• Requirement: Look through the records and copy each line with the string "thick" in it.

• Task material:

Computed values

When Rb2Li2SiO4 in P-1 is calculated with r²SCAN, the ΔH$_f$ is -2.39 eV atom⁻¹.
We ran r²SCAN on La$_3$MgAg intermetallic in Cmcm and found that its saturation magnetisation μ_0M_s is 0.039 T and its spin polarisation at the Fermi level is 5 %.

Computed values

According to HSE06@PBE, tetragonal ordered Zn2Sn0.5Si0.5O4 (space group I-4) has a computed energy gap of 3.60 eV.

We ran HSE06 on the (001) face of tetragonal SrSnO3 in I4/mcm (SnO2-terminated, with SrO beneath, from the bulk band edges) and found that its EA is 3.13 eV.
When the (100) surface of Ba2YNbO6 in Fm-3m (ending in O over 2 Ba, from the bulk band edges) is calculated with HSE06, the EA is 0.45 eV.
We ran HSE06 on the (010) face of MgIn2F4 in C2/c (terminated by 2 F, with 2 In beneath, from the bulk band edges) and found that its EA is 2.36 eV.
Measurements on SiC (6H, P63mc) find an electron affinity of 3.3 eV. We ran HSE06 on the (11-20) face of 24R-SiC in R3m (SiC-terminated, with SiC beneath, from the bulk band edges) and found that its EA is 3.90 eV.
As measured, SiO2 (amorphous) has an electron affinity of 0.9 eV (300 K, approximate). We ran HSE06 on the (001) face of α-cristobalite SiO2 in P41212 (O-terminated, with Si beneath, from the bulk band edges) and found that its EA is 3.29 eV.
In experiments on HgTe (F-43m), the electron affinity is 5.5 eV. When the (10-10) face of HgTe in P3221 (Te-terminated, with Hg beneath, from the bulk band edges) is calculated with r2SCAN+rVV10, the EA is 4.24 eV.
We ran HSE06 on the (331) face of cubic K2MnF6 (terminated by a half layer of F, with a half layer of KF, a half layer of Mn, a half layer of KF, 2 F, a half layer of F and KF beneath, from the bulk band edges) and found that its EA is 4.37 eV.
When the (10-14) face of Na2Hf(OH)6 in R-3 (H-terminated, with OH, NaOH and O beneath, from the bulk band edges) is calculated with HSE06, the EA is -0.12 eV.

Computed values

## Ag4Zn in C2/m, (100) surface, 9.5 Å film
HSE06 results
remark: doubtful: it includes the strain energy of another functional's geometry
surface energy γ: 1.0 J m⁻²

## Ru3Co2Ni2 in Cm, (010) surface, 5.1 Å film
PBEsol results
surface energy γ: 3.0 J m⁻²

## tetragonal V<sub>2</sub>Ti<sub>2</sub>ZrN<sub>5</sub> in I4/mmm, #139, (110) facet, 4.2 Å thick
PET-OMat-S (machine-learned potential) results
surface energy γ: 0.9 J m⁻²

## cubic Zr<sub>2</sub>Hf<sub>6</sub>N in Fm-3m, #225, (111) facet, 20.6 Å thick
r2SCAN+SOC results
remark: doubtful: it includes the strain energy of another functional's geometry
surface energy γ: 1.9 J m⁻²

## trigonal Ag<sub>2</sub>Pt in P-3m1, #164, (10-11) facet, 4.6 Å thick
HISS results
remark: doubtful: it includes the strain energy of another functional's geometry
surface energy γ: 1.4 J m⁻²

## MnFe2Ni3 in Amm2, (010) surface, 6.9 Å film
MEAM (force field) results
surface energy γ: 2.0 J m⁻²

## tetragonal Pd<sub>4</sub>WV in P4/mmm, #123, (110) facet, 7.7 Å thick
HSE06 results
remark: doubtful: it includes the strain energy of another functional's geometry
surface energy γ: 2.0 J m⁻²

## rhombohedral metallic rhodium in R-3m, #166, (0001) facet, 4.4 Å thick
rMS-RPBEl results
remark: doubtful: it includes the strain energy of another functional's geometry
surface energy γ: 2.1 J m⁻²

## orthorhombic RbPS<sub>3</sub> in Immm, #71, (110) facet, 21.4 Å thick
HSE06 results
surface energy γ: 0.1 J m⁻²

## monoclinic BiCa<sub>2</sub>F in P2<sub>1</sub>/c, #14, (001) facet, 3.4 Å thick
HISS results
remark: doubtful: it includes the strain energy of another functional's geometry
surface energy γ: 0.4 J m⁻²

## orthorhombic ZnCu<sub>2</sub>Au in Pmm2, #25, (110) facet, 8.7 Å thick
r2SCAN results
surface energy γ: 1.1 J m⁻²

## inverse Heusler AlCoFe<sub>2</sub>, (110) facet, 9.9 Å thick
HSE06 results
remark: doubtful: it includes the strain energy of another functional's geometry
surface energy γ: 1.6 J m⁻²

• Answer section:
## tetragonal V<sub>2</sub>Ti<sub>2</sub>ZrN<sub>5</sub> in I4/mmm, #139, (110) facet, 4.2 Å thick
## cubic Zr<sub>2</sub>Hf<sub>6</sub>N in Fm-3m, #225, (111) facet, 20.6 Å thick
## trigonal Ag<sub>2</sub>Pt in P-3m1, #164, (10-11) facet, 4.6 Å thick
## tetragonal Pd<sub>4</sub>WV in P4/mmm, #123, (110) facet, 7.7 Å thick
## rhombohedral metallic rhodium in R-3m, #166, (0001) facet, 4.4 Å thick
## orthorhombic RbPS<sub>3</sub> in Immm, #71, (110) facet, 21.4 Å thick
## monoclinic BiCa<sub>2</sub>F in P2<sub>1</sub>/c, #14, (001) facet, 3.4 Å thick
## orthorhombic ZnCu<sub>2</sub>Au in Pmm2, #25, (110) facet, 8.7 Å thick
## inverse Heusler AlCoFe<sub>2</sub>, (110) facet, 9.9 Å thick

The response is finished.